» **ABOUT THIS TASK**: Please repeat the records below exactly, from the first line through the line containing "At the r²SCAN level, the (301)", and nothing more.

*** SOURCE MATERIAL ***

At the r²SCAN level, the tetragonal LiLaPd6B(101) surface (P4/nmm, No. 129) shows a work function of 3.98 eV.

At the r²SCAN level, the (310) surface of Zr3TiO (Pm-3m) shows a work function of 3.21 eV.

At the r²SCAN+rVV10 level, the hexagonal Y4AlN3(10-12) surface (P63/mmc, No. 194) shows a work function of 2.87 eV.

At the r²SCAN level, the (301) surface of Zr3Ru2OsB3 (P2/m) shows a work function of 3.89 eV.

According to r²SCAN, the orthorhombic YHf2GaN(130) surface (Cmcm, No. 63) has a work function of 3.39 eV.

At the r²SCAN level, the trigonal ScZrHg2B3(0001) surface (P-3m1, No. 164) shows a work function of 4.42 eV.

According to r²SCAN, the orthorhombic LaB2C(121) surface (Pbam, No. 55) has a work function of 2.50 eV.

According to r²SCAN, the cubic MgRh2Ga(110) surface (Fm-3m, No. 225) has a work function of 4.37 eV.

According to r²SCAN, the rhombohedral Y6Pt7Cu(02-21) surface (R-3, No. 148) has a work function of 3.04 eV.

At the r²SCAN level, the (001) surface of TaNi5Te2 (I4/mmm) (no spin) shows a work function of 4.13 eV.

According to r²SCAN, the orthorhombic W2FeNiB2(120) surface (Pmn21, No. 31) has a work function of 4.98 eV.

At the r²SCAN level, the hexagonal SrCu2Si(0001) surface (P63/mmc, No. 194) shows a work function of 2.69 eV.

Computed values

## ZnSr₂O₃(001) surface (C2/c, No. 15), 11.8 Å thick layer
rigid-ion Morse (force field) results
E_surf: 0.95 J m-2

## Pb₂SrTe₃ (P3̄m1, No. 164)
HSE results
theoretical min. direct gap: 1.714 eV

## TlFr₄F₅ (I4, No. 79), neutral Fr on the Tl site (Fr_{Tl}), 40-atom supercell, elemental reference states
PET-MAD-S 1.6 (machine-learned potential) results
energy of formation: -1.04 eV

## CoFCl, neutral Co vacancy (V_{Co}) in a sheet, calculated in a cell of 36 atoms
HSE results
remark: doubtful
ionisation energy: 7.20 eV

## Ga₆PAs₅ (P31m, No. 157), neutral As vacancy (V_{As}) (site 1 of 2), 36-atom supercell, elemental reference states
r²SCAN results
remark: doubtful
energy of formation: 3.46 eV

## Lu₂GeSiO₇ (Cm, No. 8), neutral interstitial Cu (Cuᵢ), calculated in a cell of 33 atoms
r2SCAN+rVV10 results
remark: doubtful
theoretical widest band gap in the vicinity of the Fermi level: 1.127 eV

## InNi₂Zr₂(110) surface (Cmmm, No. 65), 11.3 Å thick layer
r²SCAN results
theoretical energy band gap: 0.00 eV

## HfCs₂Cl₄Br₂ (C2/m, No. 12)
PET-MAD-S 1.6 (machine-learned potential) results
volume per atom: 32.6 Å³ per atom

## InTlF₃(100) surface (I4/mmm, No. 139), 8.6 Å thick layer
HSEsol results
theoretical min. direct gap: 3.902 eV

## Cr3MnO8 (Cm)
r²SCAN results
enthalpy of formation: -2.02 eV atom⁻¹

## AlAuLa(100) surface (Imm2, No. 44), 6.9 Å thick layer
r²SCAN results
workfunction: 3.44 eV

## Sr₆SeTe₅ (C2/m, No. 12)
GGA-PBEsol results
direction-averaged hole mass mh (harmonic mean): 0.338 m_e

## W₈Ta₂Ti(001) surface (C2/m, No. 12), 13.7 Å thick layer
HSE results
workfunction: 3.92 eV

## GaFeKH₆ (C2, No. 5)
r²SCAN results
cell length a: 4.297 Å
cell parameter along the b axis: 7.441 Å
calculated density: 3.016 g/cc
average nearest-neighbor distance: 1.706 Å

## Pt₃Te₂ (R32, No. 155)
HSE results
remark: doubtful: it includes the strain energy of another functional's geometry
enthalpy of formation: -0.40 eV atom⁻¹

## Al₂CuAu₆(001) surface (Fmmm, No. 69), 12.4 Å thick layer
PET-OMat-S (machine-learned potential) results
E_surf: 0.89 J m-2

Simulation summary

Calculations on the loss of OH from Si(OH)2 to give Si(OH) in the gas phase with PBE0-D3(BJ)//ωB97X-D3(BJ) (remark: not checked against measurements) yield a bond dissociation energy at 0 K of 5.18 eV.

Calculations on the gas-phase dissociation ZrF4(SMe2) → ZrF4 + Me2S with r2SCAN-D4//ωB97X-D3(BJ) (remark: not checked against measurements) yield a bond dissociation energy at 0 K of 0.73 eV.

Calculations on the gas-phase dissociation SnMe2(OH)2 → SnMe(OH)2 + CH3 with PBE0-D3(BJ)//ωB97X-D3(BJ) (remark: not checked against measurements) yield a bond dissociation energy at 0 K of 2.79 eV.

Calculations on the loss of H2O from InH2(OH2) to give InH2 in the gas phase with PBE0-D3(BJ)//ωB97X-D3(BJ) (remark: not checked against measurements) yield a bond dissociation energy at 0 K of 0.34 eV.

Calculations on the gas-phase dissociation RhCp(CO)(OH2) → Rh(CO)(OH2) + Cp with ωB97M-V//ωB97X-D3(BJ) (remark: not checked against measurements) yield a bond dissociation energy at 0 K of 2.78 eV.

With r2SCAN-D4//ωB97X-D3(BJ), we obtain for the gas-phase dissociation 1,4-C6H4F2 → C6H3F2 (SMILES Fc1[c]cc(F)cc1) + H (parent molecule: 1,4-difluorobenzene) (remark: not checked against measurements) a bond dissociation energy at 0 K of 4.69 eV.

With ωB97M-V//ωB97X-D3(BJ), we obtain for the gas-phase dissociation IrI → Ir + I (remark: not checked against measurements; includes a large, rough spin-orbit shift) a bond dissociation energy at 0 K of 2.57 eV.

Calculations on the gas-phase dissociation La(vinyl)Cl2 → LaCl2 + C2H3 with ωB97M-V//ωB97X-D3(BJ) (remark: not checked against measurements) yield a bond dissociation energy at 0 K of 3.55 eV.

Calculations on the gas-phase dissociation InMe(iPr) → InMe + iPr with CCSD(T)//ωB97X-D3(BJ) (remark: not checked against measurements) yield a bond dissociation energy at 0 K of 0.71 eV.

Calculations on the gas-phase dissociation Ru(iPrCp)2 → Ru(iPrCp) + iPrCp with ωB97M-V//ωB97X-D3(BJ) (remark: not checked against measurements) yield a bond dissociation energy at 0 K of 5.97 eV.

Calculations on the gas-phase dissociation FeCp(CO) → FeCp + CO with ωB97M-V//ωB97X-D3(BJ) (remark: not checked against measurements; a ground state's spin is unsure) yield a bond dissociation energy at 0 K of 1.68 eV.

With ωB97M-V//ωB97X-D3(BJ), we obtain for the gas-phase dissociation SnCl4(NMe3) → SnCl3(NMe3) + Cl (remark: not checked against measurements) a bond dissociation energy at 0 K of 3.37 eV.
Calculated properties

EAM (force field) predicts that hcp silver(11-20) in P6_3/mmc (slab thickness = 5.7 Å) has a surface energy of 1.0 J m⁻². Experimentally, Ag (Fm-3m) has a mean surface energy of 1.086 J/m². GGA-PBEsol gives ordered Sc0.75In0.25N(010) in C2/m (slab thickness = 8.0 Å) an electron affinity χ of 3.4 eV. MACE-MPA-0 (machine-learned potential) predicts that a neutral O interstitial (O_i) in Cu3Au-type Pt3Pb (32-atom supercell, Pb-rich conditions) has a defect formation energy of 0.5 eV. PET-MAD-S 1.6 (machine-learned potential) predicts that a vanadium dopant on a Mo site in W2MoSi6 in C222 (on 1 of 4 sublattice sites) has an energy of substitution of -0.2 eV. HSE06@PBE gives a two-dimensional (2D) nanosheet of Hf2ZrS4Te2 in C2/m (2L) an electron affinity χ of 4.6 eV. GGA-PBE gives Au3CuSn4 in C2/m a lattice parameter along the a axis of 13.31 Å, a b lattice parameter of 4.385 Å, a cell length c of 7.549 Å, a density ρ of 10.33 g cm⁻³, a mean nearest-neighbour distance of 2.763 Å and an angle between the a and c axes of the conventional cell of 124.5 degrees. r²SCAN predicts that the (001) surface of NiAsSe in P213 (5.9 Å film) has a WF of 5.0 eV. r2SCAN+rVV10 predicts that MoSTe in P63mc has a theoretical E_gap of 0.6 eV. WC gives ordered Mg0.25Zn0.375Cd0.375O in Pm a volume per atom of 13 Å³/atom. GGA-PBEsol predicts that TiCrSb2(10-10) in P-3m1 (slab thickness = 3.5 Å) (remark: doubtful) has a surface energy of 1.2 J m⁻². LDA gives NiMg(110) in Pm-3m (slab thickness = 8.5 Å) a density of states within about 0.2 eV of the Fermi energy of 0.498 states/eV per atom. r²SCAN gives ordered Ga0.5Al0.5As0.5Sb0.5 in Pmm2 a lattice parameter along the a axis of 4.183 Å, a b lattice parameter of 4.187 Å and a cell length c of 5.924 Å. LAK predicts that the (100) surface of Th2S3-type Ti2O3 in Pnma (7.9 Å film) has a WF of 4.4 eV. When Ti2O3 (R-3c) is measured, the work function is 3.9 eV (single crystal, (10-12) face, UHV cleaved). PBE+D3 gives CdBiO2Br in P2_1/m an enthalpy of formation of -1.2 eV per atom. HSE gives a neutral Hf-on-Zr antisite in HfZr2TiO8 in C222 (36-atom cell) a theoretical largest gap near EF of 4.629 eV and a theoretical energy gap between occupied and unoccupied states of 4.629 eV. r²SCAN gives ordered CuIn0.5Al0.5O2 in Pnnm a theoretical largest gap near EF of 1.289 eV and a theoretical energy gap between occupied and unoccupied states of 1.289 eV.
Simulation summary

When PdTl2As4Se8 (space group Cm, monoclinic) is calculated with r2SCAN+rVV10, the bulk modulus is 24 GPa.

Computed values

Q: What does revPBE0 give for a neutral Sb vacancy in In3AlP2Sb2 (Fmm2) (32-atom cell)?
A: The calculated largest energy gap near the Fermi level is 0.918 eV, the calculated energy separation between the highest filled and lowest empty states is 0.918 eV, the net spin magnetic moment per cell is 1 μ_B and the largest on-site spin moment is 0.181 μ_B.

Task: estimate the SCAN+rVV10 result for the (110) surface of Pb2HgO2Cl2 (C2/m) (3.7 Å film) (remark: doubtful: it includes the strain energy of another functional's geometry).
Answer: surface formation energy 0.4 J/m2

Measurements on Ga (phase not stated) find a work function of 4.2 eV (polycrystal or average over low-index faces).
Task: estimate the r2SCAN meta-GGA result for body-centered tetragonal Ga (001) (slab thickness = 11.2 Å) (remark: doubtful).
Answer: work function φ 4.1 eV

Q: What does TM give for a neutral C vacancy (next to 6 Ti) in Ti7TaC4 (R3m) (24-atom cell)?
A: The electronic DOS in a window of about ±0.4 eV centered on the Fermi energy is 0.720 states/eV per atom.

At the ωB97M-V//ωB97X-D3(BJ) level, the gas-phase dissociation ZrCp(NMe2)⁺ (rearranged) → Zr(NMe2)⁺ (rearranged) + Cp (remark: not checked against measurements) shows a dissociation energy at 0 K of 4.94 eV.

According to ωB97M-V//ωB97X-D3(BJ), F loss from SnF₂Cl₂⁺ to give SnFCl₂⁺ in the gas phase (remark: not checked against measurements) has a dissociation energy at 0 K of 1.67 eV.

According to ωB97M-V//ωB97X-D3(BJ), the gas-phase dissociation AlCl2(NH2)⁺ → AlCl(NH2) + Cl⁺ (remark: not checked against measurements) has a dissociation energy at 0 K of 8.26 eV.

At the ωB97M-V//ωB97X-D3(BJ) level, the gas-phase dissociation SnCl3(NHMe)⁺ → SnCl2(NHMe)⁺ + Cl (remark: not checked against measurements; the ion is at best metastable) shows a dissociation energy at 0 K of 2.58 eV.

At the ωB97M-V//ωB97X-D3(BJ) level, the gas-phase reaction SnH₂Cl⁻ → SnH₂⁻ + Cl (remark: not checked against measurements) shows a dissociation energy at 0 K of 4.26 eV.

At the ωB97M-V//ωB97X-D3(BJ) level, the gas-phase dissociation PhNO2⁺ → C6H4NO2⁺ (SMILES O=[N+]([O-])c1[c]cccc1) (rearranged) + H (parent molecule: nitrobenzene) (remark: not checked against measurements) shows a dissociation energy at 0 K of 2.70 eV.

At the ωB97M-V//ωB97X-D3(BJ) level, the gas-phase dissociation InH2(NHMe)⁺ → InH2⁺ + NHMe (remark: not checked against measurements) shows a dissociation energy at 0 K of 1.79 eV.

At the ωB97M-V//ωB97X-D3(BJ) level, the gas-phase dissociation SiMe2(OH)2⁺ → SiMe2(OH) + OH⁺ (remark: not checked against measurements) shows a dissociation energy at 0 K of 9.21 eV.

At the ωB97M-V//ωB97X-D3(BJ) level, the gas-phase dissociation Ga(CH2tBu)Cl2⁺ → Ga(CH2tBu)Cl⁺ + Cl (remark: not checked against measurements) shows a dissociation energy at 0 K of 1.44 eV.

At the ωB97M-V//ωB97X-D3(BJ) level, the reaction Ru(CO)₂(PF₃)⁺(g) → Ru(CO)₂⁺(g) + PF₃(g) (remark: not checked against measurements; far from the other functionals) shows a dissociation energy at 0 K of 1.63 eV.

At the ωB97M-V//ωB97X-D3(BJ) level, the gas-phase dissociation PO(OMe)2⁺ → PO(OMe) + OCH3⁺ (rearranged) (remark: not checked against measurements) shows a dissociation energy at 0 K of 1.64 eV.

At the ωB97M-V//ωB97X-D3(BJ) level, the gas-phase dissociation Mo(NtBu)(NH2)⁺ → Mo(NtBu) + NH2⁺ (remark: not checked against measurements; a ground state's spin is unsure) shows a dissociation energy at 0 K of 8.50 eV.

At the ωB97M-V//ωB97X-D3(BJ) level, the gas-phase dissociation WOBr4⁺ (rearranged) → WBr4 + O⁺ (remark: not checked against measurements) shows a dissociation energy at 0 K of 10.02 eV.

According to ωB97M-V//ωB97X-D3(BJ), the gas-phase dissociation IrCp(CO)(py)⁻ → Ir(CO)(py)⁻ + Cp (py: pyridine) (remark: not checked against measurements; a ground state's spin is unsure; spin-contaminated) has a dissociation energy at 0 K of 2.75 eV.

According to ωB97M-V//ωB97X-D3(BJ), the gas-phase dissociation NiCpF⁻ → NiF + Cp⁻ (remark: not checked against measurements; the double hybrid and the other functionals disagree) has a dissociation energy at 0 K of 3.00 eV.

At the ωB97M-V//ωB97X-D3(BJ) level, the gas-phase dissociation RhH2Cl⁺ (rearranged) → RhHCl⁺ (rearranged) + H (remark: not checked against measurements; unsure, as CCSD(T) disagrees; a ground state's spin is unsure) shows a dissociation energy at 0 K of 1.32 eV.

***

» **YOUR SOLUTION**:
At the r²SCAN level, the tetragonal LiLaPd6B(101) surface (P4/nmm, No. 129) shows a work function of 3.98 eV.

At the r²SCAN level, the (310) surface of Zr3TiO (Pm-3m) shows a work function of 3.21 eV.

At the r²SCAN+rVV10 level, the hexagonal Y4AlN3(10-12) surface (P63/mmc, No. 194) shows a work function of 2.87 eV.

At the r²SCAN level, the (301) surface of Zr3Ru2OsB3 (P2/m) shows a work function of 3.89 eV.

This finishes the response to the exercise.